■ Your assignment:
Exactly as they appear below, repeat the lines from the one with "Na4AgCl5 (sodium silver" through the one with "FePtNi, P3m1, -2%", and no others.

::: Data to examine :::

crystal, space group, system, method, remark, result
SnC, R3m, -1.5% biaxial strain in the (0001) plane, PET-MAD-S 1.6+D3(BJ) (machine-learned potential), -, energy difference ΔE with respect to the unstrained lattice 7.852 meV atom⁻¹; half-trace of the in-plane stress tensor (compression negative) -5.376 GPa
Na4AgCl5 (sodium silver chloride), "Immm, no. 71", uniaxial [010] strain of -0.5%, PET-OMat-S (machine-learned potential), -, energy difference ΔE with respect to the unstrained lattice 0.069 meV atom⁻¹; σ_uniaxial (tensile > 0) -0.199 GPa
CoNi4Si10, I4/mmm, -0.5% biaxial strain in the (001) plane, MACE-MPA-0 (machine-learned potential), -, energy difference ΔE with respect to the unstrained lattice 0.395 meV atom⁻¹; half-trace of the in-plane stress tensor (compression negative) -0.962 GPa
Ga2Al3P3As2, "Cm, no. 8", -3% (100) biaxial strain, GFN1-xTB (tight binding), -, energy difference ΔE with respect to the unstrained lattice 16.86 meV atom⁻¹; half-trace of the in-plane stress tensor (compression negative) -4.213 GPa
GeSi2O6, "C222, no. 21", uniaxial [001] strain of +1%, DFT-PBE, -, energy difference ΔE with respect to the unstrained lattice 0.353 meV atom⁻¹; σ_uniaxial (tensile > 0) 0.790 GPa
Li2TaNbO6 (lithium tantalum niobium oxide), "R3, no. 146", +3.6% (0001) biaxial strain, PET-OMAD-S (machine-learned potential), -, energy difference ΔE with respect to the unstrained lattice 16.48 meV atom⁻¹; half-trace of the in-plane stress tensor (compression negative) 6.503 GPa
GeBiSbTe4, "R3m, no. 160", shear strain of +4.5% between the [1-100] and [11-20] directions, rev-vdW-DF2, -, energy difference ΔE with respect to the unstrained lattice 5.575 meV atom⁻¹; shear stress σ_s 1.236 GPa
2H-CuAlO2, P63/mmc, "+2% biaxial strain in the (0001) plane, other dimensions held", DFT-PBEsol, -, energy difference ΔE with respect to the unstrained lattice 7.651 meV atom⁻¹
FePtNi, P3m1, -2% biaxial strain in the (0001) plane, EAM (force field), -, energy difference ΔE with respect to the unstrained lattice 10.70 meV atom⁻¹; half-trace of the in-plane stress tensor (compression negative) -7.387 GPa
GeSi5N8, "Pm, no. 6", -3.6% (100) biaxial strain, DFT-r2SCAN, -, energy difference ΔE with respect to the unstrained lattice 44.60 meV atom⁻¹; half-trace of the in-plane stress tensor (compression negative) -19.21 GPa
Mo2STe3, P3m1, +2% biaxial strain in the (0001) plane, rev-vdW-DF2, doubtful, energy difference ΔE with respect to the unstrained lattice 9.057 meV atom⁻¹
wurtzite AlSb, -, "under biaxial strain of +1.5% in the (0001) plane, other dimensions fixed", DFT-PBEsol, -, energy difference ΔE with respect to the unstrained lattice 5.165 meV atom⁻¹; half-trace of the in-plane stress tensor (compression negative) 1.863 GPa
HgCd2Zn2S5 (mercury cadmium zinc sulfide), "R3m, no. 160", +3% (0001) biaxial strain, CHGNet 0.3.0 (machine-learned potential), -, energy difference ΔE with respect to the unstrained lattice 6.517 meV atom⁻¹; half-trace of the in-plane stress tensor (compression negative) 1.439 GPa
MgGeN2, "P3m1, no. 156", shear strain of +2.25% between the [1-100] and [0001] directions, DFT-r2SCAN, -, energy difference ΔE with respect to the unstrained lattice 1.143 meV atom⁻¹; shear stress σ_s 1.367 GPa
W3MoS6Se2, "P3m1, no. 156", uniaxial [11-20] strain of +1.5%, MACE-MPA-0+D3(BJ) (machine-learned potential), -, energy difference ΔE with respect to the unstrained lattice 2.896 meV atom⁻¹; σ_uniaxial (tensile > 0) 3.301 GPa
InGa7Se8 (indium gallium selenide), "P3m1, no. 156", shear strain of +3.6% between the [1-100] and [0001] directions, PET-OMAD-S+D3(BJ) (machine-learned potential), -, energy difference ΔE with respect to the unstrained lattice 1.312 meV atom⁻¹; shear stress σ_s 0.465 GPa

:::

■ Exercise result:
Na4AgCl5 (sodium silver chloride), "Immm, no. 71", uniaxial [010] strain of -0.5%, PET-OMat-S (machine-learned potential), -, energy difference ΔE with respect to the unstrained lattice 0.069 meV atom⁻¹; σ_uniaxial (tensile > 0) -0.199 GPa
CoNi4Si10, I4/mmm, -0.5% biaxial strain in the (001) plane, MACE-MPA-0 (machine-learned potential), -, energy difference ΔE with respect to the unstrained lattice 0.395 meV atom⁻¹; half-trace of the in-plane stress tensor (compression negative) -0.962 GPa
Ga2Al3P3As2, "Cm, no. 8", -3% (100) biaxial strain, GFN1-xTB (tight binding), -, energy difference ΔE with respect to the unstrained lattice 16.86 meV atom⁻¹; half-trace of the in-plane stress tensor (compression negative) -4.213 GPa
GeSi2O6, "C222, no. 21", uniaxial [001] strain of +1%, DFT-PBE, -, energy difference ΔE with respect to the unstrained lattice 0.353 meV atom⁻¹; σ_uniaxial (tensile > 0) 0.790 GPa
Li2TaNbO6 (lithium tantalum niobium oxide), "R3, no. 146", +3.6% (0001) biaxial strain, PET-OMAD-S (machine-learned potential), -, energy difference ΔE with respect to the unstrained lattice 16.48 meV atom⁻¹; half-trace of the in-plane stress tensor (compression negative) 6.503 GPa
GeBiSbTe4, "R3m, no. 160", shear strain of +4.5% between the [1-100] and [11-20] directions, rev-vdW-DF2, -, energy difference ΔE with respect to the unstrained lattice 5.575 meV atom⁻¹; shear stress σ_s 1.236 GPa
2H-CuAlO2, P63/mmc, "+2% biaxial strain in the (0001) plane, other dimensions held", DFT-PBEsol, -, energy difference ΔE with respect to the unstrained lattice 7.651 meV atom⁻¹
FePtNi, P3m1, -2% biaxial strain in the (0001) plane, EAM (force field), -, energy difference ΔE with respect to the unstrained lattice 10.70 meV atom⁻¹; half-trace of the in-plane stress tensor (compression negative) -7.387 GPa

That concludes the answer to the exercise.